# [Description of the task]
Please say how many lines in the records below contain the word "conduction". Give the number and nothing more.
______________________________
Estimated by a model fitted to DFT

ML-HSE06 gives Ta(i) [+5] in TiO2 (anatase) a migration energy of 2.17 eV.

ML-estimated r2SCAN gives Ti migration by the interstitial mechanism in MgO in Fm-3m (rock-salt, charge +3) a migration barrier of 1.67 eV.

ML-estimated r2SCAN predicts that the 0 state of mobile interstitial Be in InGaAs2 (ordered zinc-blende) has a migration barrier of 0.82 eV.

ML-r2SCAN predicts that the Pd interstitial in the +1 charge state in β-Si3N4 has a migration barrier of 0.29 eV.

ML-predicted r2SCAN gives S on interstitial sites, q = +2 in cuprite Cu2O a diffusion barrier of 0.74 eV.

surrogate r2SCAN predicts that vacancy-assisted Mo on Ga sites (with V_Ga) in the 0 charge state in GaN in P63mc (wurtzite) has a migration barrier of 2.91 eV.

estimated r2SCAN predicts that S interstitial carrying total charge 0 in Y3Al5O12 in Ia-3d (garnet) has a migration energy of 0.85 eV.

ML-predicted HSE06 gives Br migration by the interstitial mechanism in Sc2O3 in Ia-3 (bixbyite, charge -1) a migration barrier of 1.63 eV.

estimated r2SCAN gives Cl_Si with a neighbouring V_Si, q = +1 in 3C-SiC a diffusion barrier of 5.49 eV.

ML-r2SCAN gives W migration by the interstitial mechanism in GeO2 in P3121 (α-quartz, charge +6) a kinetic barrier to long-range diffusion of 1.68 eV.

ML-estimated r2SCAN gives Mg_Ti + V_Ti complex in TiC in Fm-3m (rock-salt) a rate-limiting migration barrier of 4.48 eV.

estimated r2SCAN predicts that the interstitial Ta atom with charge +4 in In2O3 in Ia-3 (bixbyite) has an energy barrier for diffusion (excluding formation) of 1.73 eV.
Machine-learning estimates, not calculations

{"compound": "theta-Al2O3", "space_group": "C2/m", "system": "Mg on Al's site next to Sc on Al's site", "method": "ML-predicted HSE06", "remark": "shallow levels aren't counted", "transition level above valence band (0/-1) [eV]": 0.73}
{"compound": "β-Ga2O3", "space_group": "C2/m", "system": "single Mo atom replacing Ga paired with Ga at an interstitial site at nearest-neighbour distance", "method": "surrogate HSE06", "binding energy for Mo_Ga(+2) + Ga_i(+3) → Mo_Ga–Ga_i(+5) [eV]": -1.68}
{"compound": "CuAu-I ordered InGaAs2", "space_group": "P-4m2", "system": "Mg_In-V_Ga pair, an ordered alloy", "method": "ML-estimated HSE06", "neutral binding energy [eV]": 0.25}
{"compound": "bulk 2H-WSe2", "system": "zirconium substituting for tungsten beside silver replacing a tungsten atom", "method": "estimated HSE06", "binding energy for E_F pinned at the conduction band's bottom [eV]": -1.01}
{"compound": "polar orthorhombic HfO2", "space_group": "Pca21", "system": "1NN complex of one B atom in place of a host Hf atom with one Be atom in place of a host Hf atom", "method": "ML-HSE06", "remark": "shallow levels aren't counted", "transition level above valence band (-4/-5) [eV]": 5.71}
{"compound": "rutile GeO2", "system": "complex of an extra H atom between lattice sites and one Br atom in place of a host O atom at nearest-neighbour separation", "method": "surrogate HSE06", "reaction energy gain for Br_O(+1) + H_i(+1) → Br_O–H_i(+2) [eV]": -0.26}
{"compound": "2H-MoS2", "system": "substitutional strontium on the molybdenum sublattice beside magnesium in place of one molybdenum atom", "method": "ML-predicted HSE06", "remark": "shallow levels aren't counted", "transition level above valence band (0/-1) [eV]": 0.52}
{"compound": "hafnon, HfSiO4", "system": "nearest-neighbor pair of substitutional Te on the O sublattice and Cu on the Si site", "method": "estimated HSE06", "fixed-charge binding energy for Cu_Si(-1) + Te_O(0) → Cu_Si–Te_O(-1) [eV]": 3.16}
{"compound": "C", "space_group": "Fd-3m", "system": "single Cu interstitial and interstitial Co side by side", "method": "ML-HSE06", "binding energy of the complex formed via Co_i(0) + Cu_i(0) → Co_i–Cu_i(0) [eV]": 2.22}
{"compound": "monoclinic ZrO2", "system": "Al substituting for Zr next to the S-on-O substitution", "method": "ML-HSE06", "remark": "shallow levels aren't counted", "energy of the +7/+5 transition above the valence band top [eV]": 0.59}
{"compound": "In2O3", "space_group": "Ia-3", "system": "Se migration by the interstitial mechanism, bixbyite, charge +2", "method": "surrogate r2SCAN", "rate-limiting migration barrier [eV]": 1.29}
{"compound": "zinc-blende ZnTe", "system": "interstitial As atom in the +1 charge state", "method": "ML-estimated HSE06", "migration energy [eV]": 0.51}
{"compound": "zircon, ZrSiO4", "system": "Sn_Zr-Zn_Si complex", "method": "surrogate HSE06", "binding energy (positive if they attract) (Fermi level at the valence band's top) [eV]": 0.09}
{"compound": "litharge-type SnO", "system": "nearest-neighbor pair of a H atom at an interstitial site and Cd substituting for Sn", "method": "ML-HSE06", "binding energy (positive if they attract) (Cd_Sn(0) + H_i(+1) → Cd_Sn–H_i(+1)) [eV]": 0.29}
{"compound": "β-Si3N4", "system": "substitutional Ge on the Si site with an interstitial Na atom as its nearest neighbour", "method": "estimated HSE06", "remark": "shallow levels aren't counted", "+1/-1 charge-state transition energy above the VBM [eV]": 3.79}
{"compound": "cubic CdTe", "system": "As_Te-Zr_Cd pair", "method": "ML-HSE06", "Fermi-level-dependent binding energy at mid-gap [eV]": 0.89}
{"compound": "3C-SiC", "system": "N_i interstitial beside chlorine in place of one silicon atom", "method": "ML-predicted HSE06", "remark": "shallow levels aren't counted", "E(+1/0) − E_VBM [eV]": 1.8}
{"compound": "ZB GaAs", "system": "complex of lanthanum replacing a gallium atom and rhenium on the gallium site", "method": "surrogate HSE06", "remark": "shallow levels aren't counted", "(0/-1) level measured from the valence band maximum [eV]": 1.28}
{"compound": "A-La2O3", "system": "one Cu atom in an interstitial position in the first coordination shell of H at an interstitial site", "method": "ML-HSE06", "fixed-charge binding energy (q = +3) [eV]": -0.1}
{"compound": "wurtzite AlN", "system": "vacant N site as a nearest neighbour of the As_N substitutional defect", "method": "surrogate HSE06", "binding energy (positive if they attract) (As_N(0) + v_N(-2) → As_N–v_N(-2)) [eV]": 1.26}
{"compound": "wurtzite GaN", "system": "Na interstitial beside interstitial Na", "method": "estimated HSE06", "pair binding energy at total charge +2 [eV]": -0.31}
{"compound": "C-type Y2O3", "system": "S_O-Be_i complex", "method": "ML-predicted HSE06", "remark": "shallow levels aren't counted", "E(+2/0) − E_VBM [eV]": 4.3}
{"compound": "diamond-cubic Ge", "system": "1NN complex of Te occupying one Ge site with the N_Ge substitutional defect", "method": "surrogate HSE06", "binding energy (Fermi level at the conduction band's bottom) [eV]": 1.77}
{"compound": "rhombohedral LaAlO3", "system": "As on La's site next to Ca on La's site", "method": "surrogate HSE06", "binding energy associated with As_La(+2) + Ca_La(-1) → As_La–Ca_La(+1) [eV]": 0.41}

Surrogate-model predictions

Formula & Theory & Remark & Work of separation W_sep [J/m^2] \\
\hline
P42/mnm MoO2(100) on P3121 BaZnO2(0001) & ML-estimated r2SCAN+rVV10 & this method failed a lab check: work of separation & 1.04 \\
Machine-learning estimates, not calculations

cubic CoGa(110)/tetragonal TaMoN(001)
functional: ML-r²SCAN+rVV10
work of separation: 1.9 J/m²

hexagonal Ti₂AlN(0001)/cubic Sr₃BiN(110)
functional: ML-r²SCAN+rVV10
remark: this method failed a lab check: work of separation
work of separation: 1.1 J/m²

orthorhombic OsP₂(001)/hexagonal ScAl₃C₃(0001)
functional: ML-r²SCAN+rVV10
work of separation: 1.9 J/m²

orthorhombic GeS(001)/cubic InP(110)
functional: ML-r²SCAN+rVV10
work of separation: 0.4 J/m²

F-43m TaRuSb(110) on F-43m CdS(110)
functional: ML-r²SCAN+rVV10
work of separation: 1.9 J/m²

F-43m InP(100) on Pnma Sb2Se3(100)
functional: ML-r²SCAN+rVV10
work of separation: 0.4 J/m²

tetragonal CuGaS₂(101)/orthorhombic InOF(011)
functional: ML-r²SCAN+rVV10
work of separation: 0.8 J/m²

Fm-3m Au(111) on R-3m RbHoS2(0001)
functional: ML-r²SCAN+rVV10
remark: this method failed a lab check: work of separation
work of separation: 0.4 J/m²

cubic TaN(100)/orthorhombic TiGe₂(010)
functional: ML-r²SCAN+rVV10
work of separation: 2.1 J/m²

P63/mmc Sr(0001) on Pnma NdBO3(011)
functional: ML-r²SCAN+rVV10
remark: this method failed a lab check: work of separation
work of separation: 1.1 J/m²

tetragonal NbAs(001)/tetragonal Si₃Ge(110) [diamond structure (100)]
functional: ML-r²SCAN+rVV10
remark: this method failed a lab check: work of separation
work of separation: 3.5 J/m²

rhombohedral Pt₂Te₃(0001)/tetragonal PtS(100)
functional: ML-r²SCAN+rVV10
remark: this method failed a lab check: work of separation
work of separation: 1.1 J/m²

These calculated values have been blurred a little, so none is exact

{"compound": "silicon carbide", "space_group": "P63mc, No. 186", "system": "V(Si)-mediated P(Si) diffusion, 4H, doubly negative, unpaired electrons: 1", "method": "approximate HSE06", "2D migration barrier in the (0 0 1) plane [eV]": 3.54}
{"compound": "monoclinic HfO2", "space_group": "P21/c", "system": "La on Hf's site next to interstitial Li", "method": "approximate HSE06", "remark": "the host may rearrange around La_Hf(+1)", "binding energy E_b (isolated defects minus complex) for (La(Hf)-Li(i))⁺² formed from La(Hf)⁺¹ + Li(i)⁺¹ [eV]": 0.44}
______________________________
# [Answer]
2